To do: Reproduce exactly, and only, the lines below from the one containing "## MgZrN<sub>2</sub>(01-12) surface" through the one containing "ionization energy: 4.88 eV".
- - -
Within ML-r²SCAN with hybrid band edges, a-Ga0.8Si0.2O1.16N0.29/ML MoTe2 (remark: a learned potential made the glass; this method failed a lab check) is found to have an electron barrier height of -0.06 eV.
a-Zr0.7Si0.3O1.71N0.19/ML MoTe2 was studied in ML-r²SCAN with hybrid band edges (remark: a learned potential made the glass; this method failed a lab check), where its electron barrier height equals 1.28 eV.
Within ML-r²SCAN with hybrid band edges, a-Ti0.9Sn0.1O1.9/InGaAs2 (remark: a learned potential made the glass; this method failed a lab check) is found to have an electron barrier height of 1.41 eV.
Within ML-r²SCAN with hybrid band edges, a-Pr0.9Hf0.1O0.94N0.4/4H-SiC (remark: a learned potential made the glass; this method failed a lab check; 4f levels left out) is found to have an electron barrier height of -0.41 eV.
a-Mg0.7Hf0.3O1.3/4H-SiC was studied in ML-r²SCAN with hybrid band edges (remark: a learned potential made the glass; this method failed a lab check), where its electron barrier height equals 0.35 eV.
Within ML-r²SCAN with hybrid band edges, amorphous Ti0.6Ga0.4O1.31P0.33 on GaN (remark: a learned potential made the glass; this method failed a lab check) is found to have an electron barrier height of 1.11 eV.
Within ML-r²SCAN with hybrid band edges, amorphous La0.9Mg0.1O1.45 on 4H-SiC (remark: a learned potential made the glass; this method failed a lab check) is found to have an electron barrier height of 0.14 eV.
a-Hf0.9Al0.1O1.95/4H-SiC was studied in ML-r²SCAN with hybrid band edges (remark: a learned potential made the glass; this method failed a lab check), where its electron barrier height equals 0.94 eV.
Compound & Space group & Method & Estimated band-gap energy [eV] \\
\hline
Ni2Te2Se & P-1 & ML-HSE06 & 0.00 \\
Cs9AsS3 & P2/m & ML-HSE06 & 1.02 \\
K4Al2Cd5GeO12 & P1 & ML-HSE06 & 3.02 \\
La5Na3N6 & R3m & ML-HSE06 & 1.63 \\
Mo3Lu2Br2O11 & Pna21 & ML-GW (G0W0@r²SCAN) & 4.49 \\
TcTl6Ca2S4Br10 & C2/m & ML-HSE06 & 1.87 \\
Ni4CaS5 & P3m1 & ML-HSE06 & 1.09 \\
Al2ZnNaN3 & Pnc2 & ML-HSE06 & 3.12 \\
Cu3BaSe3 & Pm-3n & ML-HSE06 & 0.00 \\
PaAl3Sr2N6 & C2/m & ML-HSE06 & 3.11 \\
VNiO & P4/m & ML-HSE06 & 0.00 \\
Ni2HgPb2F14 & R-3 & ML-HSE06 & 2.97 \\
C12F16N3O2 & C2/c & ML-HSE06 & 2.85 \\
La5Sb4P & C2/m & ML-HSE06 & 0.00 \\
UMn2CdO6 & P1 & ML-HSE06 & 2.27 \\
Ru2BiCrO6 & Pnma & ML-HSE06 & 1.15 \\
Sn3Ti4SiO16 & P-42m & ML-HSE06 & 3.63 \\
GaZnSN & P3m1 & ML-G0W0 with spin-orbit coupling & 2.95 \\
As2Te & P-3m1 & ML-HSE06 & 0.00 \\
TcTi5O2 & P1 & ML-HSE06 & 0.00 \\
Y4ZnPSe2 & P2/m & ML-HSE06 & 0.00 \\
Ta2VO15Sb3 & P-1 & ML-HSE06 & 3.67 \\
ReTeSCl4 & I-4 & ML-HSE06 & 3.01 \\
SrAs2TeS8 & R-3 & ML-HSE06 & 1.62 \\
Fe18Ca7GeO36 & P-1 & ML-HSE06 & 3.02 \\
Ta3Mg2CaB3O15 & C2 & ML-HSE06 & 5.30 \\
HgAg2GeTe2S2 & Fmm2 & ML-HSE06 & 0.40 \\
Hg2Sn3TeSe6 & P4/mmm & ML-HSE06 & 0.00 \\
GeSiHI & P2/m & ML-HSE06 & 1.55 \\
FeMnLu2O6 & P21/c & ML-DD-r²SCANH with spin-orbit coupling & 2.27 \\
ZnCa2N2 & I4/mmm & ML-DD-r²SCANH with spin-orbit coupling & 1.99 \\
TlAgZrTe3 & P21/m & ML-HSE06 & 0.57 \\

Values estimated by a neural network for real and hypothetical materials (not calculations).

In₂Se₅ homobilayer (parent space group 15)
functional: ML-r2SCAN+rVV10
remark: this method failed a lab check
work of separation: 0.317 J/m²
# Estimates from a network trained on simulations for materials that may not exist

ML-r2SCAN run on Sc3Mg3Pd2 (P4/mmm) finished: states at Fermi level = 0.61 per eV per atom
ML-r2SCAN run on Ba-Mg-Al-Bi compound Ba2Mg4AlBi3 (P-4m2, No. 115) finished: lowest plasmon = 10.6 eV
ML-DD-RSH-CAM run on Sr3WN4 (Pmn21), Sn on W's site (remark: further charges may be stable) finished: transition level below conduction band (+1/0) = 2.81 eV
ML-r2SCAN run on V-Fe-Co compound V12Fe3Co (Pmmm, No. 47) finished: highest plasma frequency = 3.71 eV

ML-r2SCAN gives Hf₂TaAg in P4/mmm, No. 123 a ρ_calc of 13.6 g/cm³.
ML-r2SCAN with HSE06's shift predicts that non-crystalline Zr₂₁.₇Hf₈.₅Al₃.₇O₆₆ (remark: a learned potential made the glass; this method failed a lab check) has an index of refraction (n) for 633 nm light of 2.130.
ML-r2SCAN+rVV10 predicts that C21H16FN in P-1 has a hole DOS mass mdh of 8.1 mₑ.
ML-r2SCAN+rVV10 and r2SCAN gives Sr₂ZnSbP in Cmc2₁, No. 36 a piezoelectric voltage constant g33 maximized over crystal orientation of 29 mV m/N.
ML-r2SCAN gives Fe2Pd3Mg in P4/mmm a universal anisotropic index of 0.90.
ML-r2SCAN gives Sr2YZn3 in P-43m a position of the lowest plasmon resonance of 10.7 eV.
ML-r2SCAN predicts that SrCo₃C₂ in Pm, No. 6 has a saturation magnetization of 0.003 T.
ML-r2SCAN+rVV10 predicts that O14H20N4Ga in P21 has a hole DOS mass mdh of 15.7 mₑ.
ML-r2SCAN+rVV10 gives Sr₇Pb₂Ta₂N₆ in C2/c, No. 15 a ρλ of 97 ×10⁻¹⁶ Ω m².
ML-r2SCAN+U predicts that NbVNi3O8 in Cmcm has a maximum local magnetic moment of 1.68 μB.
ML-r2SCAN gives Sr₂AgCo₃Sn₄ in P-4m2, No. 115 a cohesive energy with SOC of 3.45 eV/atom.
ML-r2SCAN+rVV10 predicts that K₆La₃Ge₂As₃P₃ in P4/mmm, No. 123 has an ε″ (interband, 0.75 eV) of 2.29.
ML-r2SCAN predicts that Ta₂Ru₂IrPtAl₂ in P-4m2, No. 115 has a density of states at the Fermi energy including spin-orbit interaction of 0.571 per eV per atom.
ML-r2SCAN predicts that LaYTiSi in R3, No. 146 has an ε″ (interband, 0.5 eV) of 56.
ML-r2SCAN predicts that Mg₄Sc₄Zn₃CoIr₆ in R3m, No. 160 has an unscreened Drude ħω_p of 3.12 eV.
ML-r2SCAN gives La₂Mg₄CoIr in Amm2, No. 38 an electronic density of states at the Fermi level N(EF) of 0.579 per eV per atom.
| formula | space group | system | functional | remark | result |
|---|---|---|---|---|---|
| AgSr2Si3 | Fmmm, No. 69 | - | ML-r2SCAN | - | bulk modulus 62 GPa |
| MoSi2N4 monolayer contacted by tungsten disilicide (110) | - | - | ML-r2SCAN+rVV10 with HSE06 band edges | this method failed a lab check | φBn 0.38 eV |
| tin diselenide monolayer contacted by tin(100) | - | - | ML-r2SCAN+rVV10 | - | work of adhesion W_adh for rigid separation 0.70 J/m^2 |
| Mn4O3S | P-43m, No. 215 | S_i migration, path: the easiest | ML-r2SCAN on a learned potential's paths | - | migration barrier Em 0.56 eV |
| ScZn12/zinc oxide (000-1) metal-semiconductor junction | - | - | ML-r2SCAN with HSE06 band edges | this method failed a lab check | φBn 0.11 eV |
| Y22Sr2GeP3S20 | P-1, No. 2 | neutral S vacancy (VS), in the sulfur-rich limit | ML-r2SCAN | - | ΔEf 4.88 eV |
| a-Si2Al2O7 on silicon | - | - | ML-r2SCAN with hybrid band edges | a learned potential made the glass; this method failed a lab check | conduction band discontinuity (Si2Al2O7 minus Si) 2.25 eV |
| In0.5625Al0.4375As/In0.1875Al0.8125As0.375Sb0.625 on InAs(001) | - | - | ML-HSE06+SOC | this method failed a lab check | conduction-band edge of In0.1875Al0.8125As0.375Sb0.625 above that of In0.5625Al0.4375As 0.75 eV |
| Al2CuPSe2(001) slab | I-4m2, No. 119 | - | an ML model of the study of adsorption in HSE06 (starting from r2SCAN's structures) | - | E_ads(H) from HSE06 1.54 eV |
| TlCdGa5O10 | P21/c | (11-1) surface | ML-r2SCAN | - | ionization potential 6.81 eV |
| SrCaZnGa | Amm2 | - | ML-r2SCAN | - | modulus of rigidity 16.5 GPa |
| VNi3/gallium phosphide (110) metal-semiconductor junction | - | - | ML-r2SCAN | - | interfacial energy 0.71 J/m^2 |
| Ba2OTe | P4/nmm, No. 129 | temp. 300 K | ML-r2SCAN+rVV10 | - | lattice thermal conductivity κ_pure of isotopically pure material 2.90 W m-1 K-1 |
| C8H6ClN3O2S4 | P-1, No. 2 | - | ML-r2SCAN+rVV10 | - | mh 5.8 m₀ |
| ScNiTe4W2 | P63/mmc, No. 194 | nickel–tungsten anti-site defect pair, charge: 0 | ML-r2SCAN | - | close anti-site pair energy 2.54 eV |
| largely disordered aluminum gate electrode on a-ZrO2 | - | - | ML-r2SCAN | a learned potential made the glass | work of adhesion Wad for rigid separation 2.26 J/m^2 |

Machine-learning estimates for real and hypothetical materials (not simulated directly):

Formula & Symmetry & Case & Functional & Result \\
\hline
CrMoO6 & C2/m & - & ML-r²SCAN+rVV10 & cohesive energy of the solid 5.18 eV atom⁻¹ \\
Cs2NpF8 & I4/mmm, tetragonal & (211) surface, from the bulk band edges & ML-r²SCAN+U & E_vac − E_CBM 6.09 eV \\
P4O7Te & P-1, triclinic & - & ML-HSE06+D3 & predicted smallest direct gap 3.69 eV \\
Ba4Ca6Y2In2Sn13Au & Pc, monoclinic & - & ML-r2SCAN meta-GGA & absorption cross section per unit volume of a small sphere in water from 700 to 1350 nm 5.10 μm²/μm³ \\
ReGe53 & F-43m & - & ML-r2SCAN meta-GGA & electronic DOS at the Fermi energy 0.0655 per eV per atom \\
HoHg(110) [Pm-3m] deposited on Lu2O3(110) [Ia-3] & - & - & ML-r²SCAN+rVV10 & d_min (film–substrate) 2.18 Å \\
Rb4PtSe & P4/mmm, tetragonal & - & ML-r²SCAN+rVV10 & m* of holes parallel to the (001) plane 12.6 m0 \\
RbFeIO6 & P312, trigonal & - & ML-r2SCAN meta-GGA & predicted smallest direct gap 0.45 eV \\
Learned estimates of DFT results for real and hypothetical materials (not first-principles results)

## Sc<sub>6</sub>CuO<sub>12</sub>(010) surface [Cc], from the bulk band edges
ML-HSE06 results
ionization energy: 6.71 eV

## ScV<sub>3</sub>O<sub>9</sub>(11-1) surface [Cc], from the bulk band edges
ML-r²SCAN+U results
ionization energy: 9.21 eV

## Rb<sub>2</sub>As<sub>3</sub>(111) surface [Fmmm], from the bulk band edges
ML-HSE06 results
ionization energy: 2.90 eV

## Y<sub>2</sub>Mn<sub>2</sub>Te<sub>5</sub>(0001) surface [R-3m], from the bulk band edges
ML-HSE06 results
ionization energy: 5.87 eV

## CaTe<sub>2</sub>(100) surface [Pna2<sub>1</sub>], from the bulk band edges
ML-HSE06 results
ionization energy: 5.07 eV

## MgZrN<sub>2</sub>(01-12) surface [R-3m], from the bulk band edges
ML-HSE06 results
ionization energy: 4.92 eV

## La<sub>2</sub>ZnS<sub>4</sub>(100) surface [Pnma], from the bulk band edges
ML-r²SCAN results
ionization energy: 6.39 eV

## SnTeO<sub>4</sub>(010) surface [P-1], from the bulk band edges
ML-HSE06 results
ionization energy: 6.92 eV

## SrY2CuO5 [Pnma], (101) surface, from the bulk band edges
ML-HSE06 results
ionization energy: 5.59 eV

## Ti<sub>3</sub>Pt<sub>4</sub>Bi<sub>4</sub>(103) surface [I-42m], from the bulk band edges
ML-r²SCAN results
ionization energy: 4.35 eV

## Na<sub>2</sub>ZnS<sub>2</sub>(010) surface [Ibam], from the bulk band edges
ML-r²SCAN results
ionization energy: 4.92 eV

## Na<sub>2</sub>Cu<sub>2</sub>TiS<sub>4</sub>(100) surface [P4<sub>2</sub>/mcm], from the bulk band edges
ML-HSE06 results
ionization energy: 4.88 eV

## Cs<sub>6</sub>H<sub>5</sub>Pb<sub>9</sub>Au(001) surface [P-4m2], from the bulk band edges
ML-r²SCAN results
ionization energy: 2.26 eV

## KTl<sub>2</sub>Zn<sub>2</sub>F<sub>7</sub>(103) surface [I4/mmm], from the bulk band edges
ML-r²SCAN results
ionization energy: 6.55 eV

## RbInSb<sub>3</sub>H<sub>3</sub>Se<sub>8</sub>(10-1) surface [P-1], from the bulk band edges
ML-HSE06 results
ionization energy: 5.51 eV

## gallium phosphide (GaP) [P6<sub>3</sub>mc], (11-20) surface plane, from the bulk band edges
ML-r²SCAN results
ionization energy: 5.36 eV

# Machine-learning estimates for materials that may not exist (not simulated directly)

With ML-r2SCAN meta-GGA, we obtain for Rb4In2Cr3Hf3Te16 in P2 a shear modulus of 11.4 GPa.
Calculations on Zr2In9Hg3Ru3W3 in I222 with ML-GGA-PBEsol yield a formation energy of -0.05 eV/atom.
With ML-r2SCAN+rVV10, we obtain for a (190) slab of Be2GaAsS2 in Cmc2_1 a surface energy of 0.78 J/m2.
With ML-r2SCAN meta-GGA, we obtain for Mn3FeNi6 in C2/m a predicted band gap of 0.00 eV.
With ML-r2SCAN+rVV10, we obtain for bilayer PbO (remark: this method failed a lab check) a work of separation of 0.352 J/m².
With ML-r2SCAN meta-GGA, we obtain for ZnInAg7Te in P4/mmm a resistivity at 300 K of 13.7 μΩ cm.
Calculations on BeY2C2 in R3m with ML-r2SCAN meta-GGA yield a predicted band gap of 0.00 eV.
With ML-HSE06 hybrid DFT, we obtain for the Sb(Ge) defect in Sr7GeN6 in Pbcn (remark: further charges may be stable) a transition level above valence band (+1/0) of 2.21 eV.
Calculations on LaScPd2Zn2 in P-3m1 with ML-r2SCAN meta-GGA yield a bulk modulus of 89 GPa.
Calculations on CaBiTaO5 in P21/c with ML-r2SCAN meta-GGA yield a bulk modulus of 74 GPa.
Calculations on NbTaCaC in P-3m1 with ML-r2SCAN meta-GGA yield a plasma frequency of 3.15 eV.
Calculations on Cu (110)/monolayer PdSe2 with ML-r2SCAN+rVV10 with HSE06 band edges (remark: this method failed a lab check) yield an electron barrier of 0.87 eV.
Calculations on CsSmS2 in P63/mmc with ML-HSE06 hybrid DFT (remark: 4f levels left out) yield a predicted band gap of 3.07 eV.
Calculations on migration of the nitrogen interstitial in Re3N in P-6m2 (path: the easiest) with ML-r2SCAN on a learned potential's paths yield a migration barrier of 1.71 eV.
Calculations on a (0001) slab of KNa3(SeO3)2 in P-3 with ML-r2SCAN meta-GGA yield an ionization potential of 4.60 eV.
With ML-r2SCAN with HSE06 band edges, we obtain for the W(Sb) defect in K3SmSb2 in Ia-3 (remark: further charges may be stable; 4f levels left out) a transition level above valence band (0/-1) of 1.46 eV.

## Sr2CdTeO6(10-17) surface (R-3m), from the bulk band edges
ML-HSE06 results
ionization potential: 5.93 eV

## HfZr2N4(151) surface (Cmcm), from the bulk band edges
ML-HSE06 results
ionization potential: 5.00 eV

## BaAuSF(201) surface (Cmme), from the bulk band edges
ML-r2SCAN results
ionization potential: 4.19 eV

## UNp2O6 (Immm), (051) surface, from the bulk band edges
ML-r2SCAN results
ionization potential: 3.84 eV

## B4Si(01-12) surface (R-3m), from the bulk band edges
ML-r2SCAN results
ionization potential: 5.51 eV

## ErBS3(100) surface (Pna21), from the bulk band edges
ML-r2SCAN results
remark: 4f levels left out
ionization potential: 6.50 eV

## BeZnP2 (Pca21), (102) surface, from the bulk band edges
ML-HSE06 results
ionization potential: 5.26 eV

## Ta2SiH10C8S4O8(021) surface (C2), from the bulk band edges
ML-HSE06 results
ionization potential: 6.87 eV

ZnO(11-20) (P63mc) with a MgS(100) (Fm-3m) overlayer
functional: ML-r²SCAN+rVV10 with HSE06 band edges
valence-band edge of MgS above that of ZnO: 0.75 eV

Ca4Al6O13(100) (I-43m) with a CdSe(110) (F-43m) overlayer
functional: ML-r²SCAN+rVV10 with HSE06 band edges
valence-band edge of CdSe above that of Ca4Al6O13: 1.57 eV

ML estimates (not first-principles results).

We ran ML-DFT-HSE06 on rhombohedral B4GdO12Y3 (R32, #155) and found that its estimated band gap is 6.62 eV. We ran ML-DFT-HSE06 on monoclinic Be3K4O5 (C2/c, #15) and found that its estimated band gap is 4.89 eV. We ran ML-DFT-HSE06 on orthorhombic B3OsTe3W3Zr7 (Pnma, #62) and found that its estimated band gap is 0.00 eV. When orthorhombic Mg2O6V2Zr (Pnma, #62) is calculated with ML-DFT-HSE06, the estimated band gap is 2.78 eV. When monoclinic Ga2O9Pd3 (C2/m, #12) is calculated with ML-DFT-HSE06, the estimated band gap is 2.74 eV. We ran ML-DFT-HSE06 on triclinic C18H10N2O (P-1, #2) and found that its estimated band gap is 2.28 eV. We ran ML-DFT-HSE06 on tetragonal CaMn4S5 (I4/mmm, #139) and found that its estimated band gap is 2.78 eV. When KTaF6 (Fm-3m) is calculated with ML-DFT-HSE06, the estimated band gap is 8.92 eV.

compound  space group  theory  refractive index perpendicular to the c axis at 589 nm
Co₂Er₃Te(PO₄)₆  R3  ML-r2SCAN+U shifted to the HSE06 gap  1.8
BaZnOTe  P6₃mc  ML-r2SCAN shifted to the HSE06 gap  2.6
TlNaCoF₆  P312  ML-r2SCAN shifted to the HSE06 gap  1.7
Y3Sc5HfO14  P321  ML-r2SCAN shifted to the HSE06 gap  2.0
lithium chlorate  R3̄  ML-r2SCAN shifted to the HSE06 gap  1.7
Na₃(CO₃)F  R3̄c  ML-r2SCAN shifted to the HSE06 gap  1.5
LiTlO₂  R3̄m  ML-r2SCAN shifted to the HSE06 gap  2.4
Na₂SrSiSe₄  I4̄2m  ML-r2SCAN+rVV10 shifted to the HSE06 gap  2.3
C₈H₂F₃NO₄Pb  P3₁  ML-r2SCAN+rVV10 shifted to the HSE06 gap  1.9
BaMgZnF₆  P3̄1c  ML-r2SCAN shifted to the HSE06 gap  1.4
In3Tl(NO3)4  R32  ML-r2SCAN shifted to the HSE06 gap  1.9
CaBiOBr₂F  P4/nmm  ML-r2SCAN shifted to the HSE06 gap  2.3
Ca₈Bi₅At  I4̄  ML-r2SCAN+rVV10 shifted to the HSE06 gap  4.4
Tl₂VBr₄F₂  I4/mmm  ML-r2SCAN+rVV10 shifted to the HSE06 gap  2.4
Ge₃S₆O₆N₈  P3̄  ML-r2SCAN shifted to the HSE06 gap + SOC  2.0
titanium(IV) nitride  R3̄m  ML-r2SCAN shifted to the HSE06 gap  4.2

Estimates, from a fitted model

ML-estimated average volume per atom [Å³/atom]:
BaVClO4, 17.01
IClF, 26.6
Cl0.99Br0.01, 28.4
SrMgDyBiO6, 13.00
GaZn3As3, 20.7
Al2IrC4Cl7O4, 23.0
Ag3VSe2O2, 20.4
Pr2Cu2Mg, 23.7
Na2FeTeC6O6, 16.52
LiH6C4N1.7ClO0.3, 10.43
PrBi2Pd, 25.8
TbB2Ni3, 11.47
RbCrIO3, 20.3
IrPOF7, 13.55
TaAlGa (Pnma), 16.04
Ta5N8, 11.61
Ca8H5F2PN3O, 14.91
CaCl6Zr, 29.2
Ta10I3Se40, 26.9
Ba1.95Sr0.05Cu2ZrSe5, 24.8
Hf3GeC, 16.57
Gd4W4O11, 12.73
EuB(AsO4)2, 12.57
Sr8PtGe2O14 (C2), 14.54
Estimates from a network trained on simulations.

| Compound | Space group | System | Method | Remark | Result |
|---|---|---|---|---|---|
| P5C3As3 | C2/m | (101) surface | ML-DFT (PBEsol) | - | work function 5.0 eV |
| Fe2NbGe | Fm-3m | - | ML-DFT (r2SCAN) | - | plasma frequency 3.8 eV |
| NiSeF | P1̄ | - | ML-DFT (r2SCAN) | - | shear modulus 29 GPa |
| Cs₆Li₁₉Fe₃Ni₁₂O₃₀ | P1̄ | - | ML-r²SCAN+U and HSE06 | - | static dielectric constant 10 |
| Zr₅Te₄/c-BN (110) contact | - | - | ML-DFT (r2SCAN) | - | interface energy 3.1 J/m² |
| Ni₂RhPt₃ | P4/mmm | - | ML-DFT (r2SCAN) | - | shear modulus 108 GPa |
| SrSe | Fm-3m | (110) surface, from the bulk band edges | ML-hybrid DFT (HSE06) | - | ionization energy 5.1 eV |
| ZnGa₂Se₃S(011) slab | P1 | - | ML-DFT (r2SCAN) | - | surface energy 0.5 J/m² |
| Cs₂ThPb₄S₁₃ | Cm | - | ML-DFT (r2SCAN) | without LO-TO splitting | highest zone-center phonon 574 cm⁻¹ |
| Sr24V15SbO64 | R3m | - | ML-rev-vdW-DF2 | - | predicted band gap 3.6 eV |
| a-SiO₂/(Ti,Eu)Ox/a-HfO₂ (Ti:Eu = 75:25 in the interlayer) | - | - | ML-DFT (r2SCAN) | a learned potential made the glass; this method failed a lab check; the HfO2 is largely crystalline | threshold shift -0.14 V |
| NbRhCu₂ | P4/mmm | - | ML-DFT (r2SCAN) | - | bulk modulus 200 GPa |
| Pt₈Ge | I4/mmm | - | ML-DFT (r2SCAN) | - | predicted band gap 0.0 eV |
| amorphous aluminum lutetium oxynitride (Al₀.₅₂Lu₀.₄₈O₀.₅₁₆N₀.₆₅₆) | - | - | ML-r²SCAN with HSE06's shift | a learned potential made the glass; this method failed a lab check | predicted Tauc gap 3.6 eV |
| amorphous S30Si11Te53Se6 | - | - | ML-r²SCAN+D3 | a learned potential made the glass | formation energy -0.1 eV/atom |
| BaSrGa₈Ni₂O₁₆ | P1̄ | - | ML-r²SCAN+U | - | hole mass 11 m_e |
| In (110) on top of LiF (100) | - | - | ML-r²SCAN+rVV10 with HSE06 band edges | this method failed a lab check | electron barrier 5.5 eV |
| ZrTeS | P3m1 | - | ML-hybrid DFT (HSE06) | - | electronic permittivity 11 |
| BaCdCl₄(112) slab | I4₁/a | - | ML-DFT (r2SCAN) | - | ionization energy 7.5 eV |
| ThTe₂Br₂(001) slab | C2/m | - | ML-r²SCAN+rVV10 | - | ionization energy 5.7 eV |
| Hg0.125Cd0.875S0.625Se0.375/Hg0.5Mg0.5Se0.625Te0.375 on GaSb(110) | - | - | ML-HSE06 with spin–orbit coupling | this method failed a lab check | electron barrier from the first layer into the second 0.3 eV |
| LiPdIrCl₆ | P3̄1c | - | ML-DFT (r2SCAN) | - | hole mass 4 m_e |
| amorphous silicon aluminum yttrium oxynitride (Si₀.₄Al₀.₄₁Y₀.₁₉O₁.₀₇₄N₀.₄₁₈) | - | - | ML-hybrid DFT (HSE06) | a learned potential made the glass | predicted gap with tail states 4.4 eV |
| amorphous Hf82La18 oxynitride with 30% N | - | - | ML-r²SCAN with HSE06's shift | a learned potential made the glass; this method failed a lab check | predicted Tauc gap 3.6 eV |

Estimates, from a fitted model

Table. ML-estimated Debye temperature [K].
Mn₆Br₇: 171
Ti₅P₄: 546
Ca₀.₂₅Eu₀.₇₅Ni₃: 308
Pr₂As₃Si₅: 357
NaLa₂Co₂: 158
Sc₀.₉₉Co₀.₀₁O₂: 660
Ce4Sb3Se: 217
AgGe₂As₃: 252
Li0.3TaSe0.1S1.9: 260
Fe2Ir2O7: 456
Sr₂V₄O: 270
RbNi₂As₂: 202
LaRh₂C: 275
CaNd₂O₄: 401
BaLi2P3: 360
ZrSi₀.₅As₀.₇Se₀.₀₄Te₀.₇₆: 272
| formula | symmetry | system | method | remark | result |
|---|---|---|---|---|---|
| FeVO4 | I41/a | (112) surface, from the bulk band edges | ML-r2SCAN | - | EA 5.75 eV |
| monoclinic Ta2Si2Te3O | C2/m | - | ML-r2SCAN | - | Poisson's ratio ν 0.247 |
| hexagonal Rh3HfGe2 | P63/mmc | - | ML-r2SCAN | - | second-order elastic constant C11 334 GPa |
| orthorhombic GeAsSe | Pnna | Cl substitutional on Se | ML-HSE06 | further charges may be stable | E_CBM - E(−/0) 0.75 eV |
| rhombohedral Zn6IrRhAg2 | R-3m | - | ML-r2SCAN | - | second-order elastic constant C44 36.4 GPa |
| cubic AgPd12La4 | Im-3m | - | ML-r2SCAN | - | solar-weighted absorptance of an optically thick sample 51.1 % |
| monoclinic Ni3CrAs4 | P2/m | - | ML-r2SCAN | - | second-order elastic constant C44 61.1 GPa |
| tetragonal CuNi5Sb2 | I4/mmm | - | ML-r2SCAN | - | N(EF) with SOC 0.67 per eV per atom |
- - -
Response:
## MgZrN<sub>2</sub>(01-12) surface [R-3m], from the bulk band edges
ML-HSE06 results
ionization energy: 4.92 eV

## La<sub>2</sub>ZnS<sub>4</sub>(100) surface [Pnma], from the bulk band edges
ML-r²SCAN results
ionization energy: 6.39 eV

## SnTeO<sub>4</sub>(010) surface [P-1], from the bulk band edges
ML-HSE06 results
ionization energy: 6.92 eV

## SrY2CuO5 [Pnma], (101) surface, from the bulk band edges
ML-HSE06 results
ionization energy: 5.59 eV

## Ti<sub>3</sub>Pt<sub>4</sub>Bi<sub>4</sub>(103) surface [I-42m], from the bulk band edges
ML-r²SCAN results
ionization energy: 4.35 eV

## Na<sub>2</sub>ZnS<sub>2</sub>(010) surface [Ibam], from the bulk band edges
ML-r²SCAN results
ionization energy: 4.92 eV

## Na<sub>2</sub>Cu<sub>2</sub>TiS<sub>4</sub>(100) surface [P4<sub>2</sub>/mcm], from the bulk band edges
ML-HSE06 results
ionization energy: 4.88 eV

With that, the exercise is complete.